WHAT TO DO
Give only the number of lines in the records that include "vacancy".

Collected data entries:
BEGIN

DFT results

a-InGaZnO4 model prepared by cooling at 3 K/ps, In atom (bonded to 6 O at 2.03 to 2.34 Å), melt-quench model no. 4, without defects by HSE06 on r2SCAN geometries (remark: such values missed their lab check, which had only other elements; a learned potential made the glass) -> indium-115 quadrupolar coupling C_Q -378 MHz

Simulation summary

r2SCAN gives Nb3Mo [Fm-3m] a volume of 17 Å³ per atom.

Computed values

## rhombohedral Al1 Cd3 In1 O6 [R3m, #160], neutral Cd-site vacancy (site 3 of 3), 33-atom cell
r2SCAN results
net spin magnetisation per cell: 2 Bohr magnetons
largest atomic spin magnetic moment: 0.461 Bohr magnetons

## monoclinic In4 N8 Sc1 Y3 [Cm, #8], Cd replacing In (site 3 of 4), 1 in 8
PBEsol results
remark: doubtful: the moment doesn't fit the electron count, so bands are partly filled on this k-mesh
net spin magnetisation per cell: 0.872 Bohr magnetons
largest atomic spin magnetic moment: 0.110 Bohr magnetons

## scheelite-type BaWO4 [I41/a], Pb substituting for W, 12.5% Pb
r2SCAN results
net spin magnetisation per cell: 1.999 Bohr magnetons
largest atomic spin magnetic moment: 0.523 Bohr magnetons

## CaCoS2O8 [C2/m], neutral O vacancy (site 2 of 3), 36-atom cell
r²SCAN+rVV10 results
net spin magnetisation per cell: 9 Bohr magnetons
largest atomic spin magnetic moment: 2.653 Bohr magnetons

END
BEGIN

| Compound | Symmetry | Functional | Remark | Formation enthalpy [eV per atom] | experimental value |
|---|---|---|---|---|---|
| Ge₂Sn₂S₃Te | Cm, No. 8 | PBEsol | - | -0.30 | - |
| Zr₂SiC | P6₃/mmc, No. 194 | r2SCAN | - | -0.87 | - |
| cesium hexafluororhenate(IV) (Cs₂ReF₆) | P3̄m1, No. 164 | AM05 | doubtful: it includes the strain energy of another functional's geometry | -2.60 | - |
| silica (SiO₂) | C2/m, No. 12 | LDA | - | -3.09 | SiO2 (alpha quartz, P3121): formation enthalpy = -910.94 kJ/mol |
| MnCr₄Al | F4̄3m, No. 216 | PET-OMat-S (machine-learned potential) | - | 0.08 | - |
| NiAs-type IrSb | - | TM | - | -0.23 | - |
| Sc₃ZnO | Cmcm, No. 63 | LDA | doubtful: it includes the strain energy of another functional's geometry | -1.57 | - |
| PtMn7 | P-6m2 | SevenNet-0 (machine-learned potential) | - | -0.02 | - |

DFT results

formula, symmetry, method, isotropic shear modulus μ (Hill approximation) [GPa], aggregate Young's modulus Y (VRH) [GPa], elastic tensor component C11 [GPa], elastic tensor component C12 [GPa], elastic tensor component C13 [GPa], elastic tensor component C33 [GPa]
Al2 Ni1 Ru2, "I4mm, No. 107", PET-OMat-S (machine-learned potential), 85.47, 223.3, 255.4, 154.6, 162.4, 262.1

END

OUTPUT FOR THIS EXERCISE
2